Assignment: Could the lines from the one with "-0.07 eV per atom |" through the end of the listing be restated exactly, with nothing else included?
== Segment start ==
Computed values

| Crystal | Space group | System | Method | Remark | Result |
|---|---|---|---|---|---|
| InSiTe3 | P-31m | sheared by +3% between the [11-20] and [1-100] axes | r²SCAN+D3(BJ) | - | median photon energy of the optical transitions 3.604 eV; strain energy 2.459 meV atom⁻¹; shearing stress 0.840 GPa |
| YAgGa | C2/m | - | DFT (PBEsol) | - | B0 87 GPa |
| CrMnPt4Al2 | P4/mmm | lattice parameters set to CrMnRh4Al2 values | DFT (r2SCAN) | - | density of states N(E) averaged over approximately EF ± 0.2 eV 0.534 states/eV per atom; spin polarisation near the Fermi level 7.06 %; largest single-site spin moment (m_max) 3.960 Bohr magnetons; orbital magnetic moment μL of the most magnetic species 0.023 Bohr magnetons |
| LaY2B6 | R-3m | +3% (0001) biaxial strain, out-of-plane dimension fixed | DFT (PBEsol) | - | density of states N(E) averaged over approximately EF ± 0.2 eV 0.434 states/eV per atom; mean in-plane stress σ∥ (positive = tensile) 7.302 GPa |
| TaWNb2S8 | P3m1 | - | DFT (r2SCAN) | doubtful: it includes the strain energy of another functional's geometry | formation energy per atom -1.13 eV per atom |
| Ba2Cr4As4N | Pmmm | spins ferromagnetic | DFT (PBEsol) | - | volume per atom 19.1 Å³ per atom |
| CrCo2Ir2ZnGa2 | P4mm | - | BEEF-vdW | - | formation energy per atom -0.22 eV per atom |
| SrCu2SiS4 | P-42c | under an applied pressure of 4.5 GPa | DFT (PBEsol) | - | direction-averaged hole mass mh (harmonic mean) 1.221 m₀ |
| Sc2Au | I4/mmm | - | PET-OMat-S (machine-learned potential) | - | elastic stiffness coefficient c44 46.26 GPa; ν_VRH 0.340; polycrystalline longitudinal elastic wave velocity vl 3.755 km/s; speed of sound (shear waves, polycrystal) 1.850 km/s; elastic-constant Debye temperature TD 222.2 K |
| HfTiFe3Sb2 | R3m | - | revTPSS | - | volume per atom 15.2 Å³ per atom |
| Be2Hf | P6/mmm | ε_[11-20] = +0.75%, uniaxial | hybrid DFT (HSE06) | - | density of states N(E) averaged over approximately EF ± 0.2 eV 0.385 states/eV per atom; average band velocity magnitude at EF 7.024 10⁵ m/s; strain energy 0.598 meV atom⁻¹; σ (uniaxial, tension positive) 1.855 GPa |
| InAl2P3 | C2/m | - | DFT-LDA | doubtful | electron effective mass m* 0.23 m₀ |
| Ta2Nb2SiC2 | R3m | (0001)-plane biaxial strain: +2.4% | MS2 | - | density of states N(E) averaged over approximately EF ± 0.2 eV 0.510 states/eV per atom |
| Rh21CoPt2 | Immm | - | DFT (PBEsol) | - | magnetic moment per atom 0.11 μB per atom |
| Zr3Co3Zn2Hg | Ama2 | Pm order with 67% unlike pairs | DFT (r2SCAN) | - | formation energy per atom -0.19 eV per atom |
| Ba2InBi5 | I4mm | - | rev-vdW-DF2 | - | density of states N(E) averaged over approximately EF ± 0.2 eV 0.563 states/eV per atom |
| MoFeIrGe | F-43m | - | DFT (r2SCAN) | not the ground state | formation energy per atom -0.07 eV per atom |
| CuO2F | C2221 | - | PBEsol+D3 | - | density of states N(E) averaged over approximately EF ± 0.2 eV 0.172 states/eV per atom |
| Mg3BN3 (magnesium boronitride) | P4/mmm | - | vdW-DF2 | - | electron effective mass m* 0.25 m₀ |
| Ru5InAl4 | P4/mmm | - | r²SCAN-L | - | density of states N(E) averaged over approximately EF ± 0.2 eV 0.884 states/eV per atom |
| UAs2 (uranium diarsenide) | Pnma | +3.6% (100) biaxial strain, out-of-plane dimension fixed | SevenNet-0 (machine-learned potential) | - | strain energy 31.31 meV atom⁻¹; mean in-plane stress σ∥ (positive = tensile) 5.920 GPa |
| SnSi2 | P6_422 | - | vdW-DF3-opt1 | - | volume per atom 21.4 Å³ per atom |
| Pt3Se4Te2 | Cm | at 4.5 GPa | HSE06+D3(BJ) | - | density of states N(E) averaged over approximately EF ± 0.2 eV 0.198 states/eV per atom |
| TaCu | P2_1/m | lattice parameters set to TaRh values | r²SCAN+rVV10 | - | density of states N(E) averaged over approximately EF ± 0.2 eV 0.806 states/eV per atom; average band velocity magnitude at EF 3.822 10⁵ m/s |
== Segment end ==
Exercise answer:
| MoFeIrGe | F-43m | - | DFT (r2SCAN) | not the ground state | formation energy per atom -0.07 eV per atom |
| CuO2F | C2221 | - | PBEsol+D3 | - | density of states N(E) averaged over approximately EF ± 0.2 eV 0.172 states/eV per atom |
| Mg3BN3 (magnesium boronitride) | P4/mmm | - | vdW-DF2 | - | electron effective mass m* 0.25 m₀ |
| Ru5InAl4 | P4/mmm | - | r²SCAN-L | - | density of states N(E) averaged over approximately EF ± 0.2 eV 0.884 states/eV per atom |
| UAs2 (uranium diarsenide) | Pnma | +3.6% (100) biaxial strain, out-of-plane dimension fixed | SevenNet-0 (machine-learned potential) | - | strain energy 31.31 meV atom⁻¹; mean in-plane stress σ∥ (positive = tensile) 5.920 GPa |
| SnSi2 | P6_422 | - | vdW-DF3-opt1 | - | volume per atom 21.4 Å³ per atom |
| Pt3Se4Te2 | Cm | at 4.5 GPa | HSE06+D3(BJ) | - | density of states N(E) averaged over approximately EF ± 0.2 eV 0.198 states/eV per atom |
| TaCu | P2_1/m | lattice parameters set to TaRh values | r²SCAN+rVV10 | - | density of states N(E) averaged over approximately EF ± 0.2 eV 0.806 states/eV per atom; average band velocity magnitude at EF 3.822 10⁵ m/s |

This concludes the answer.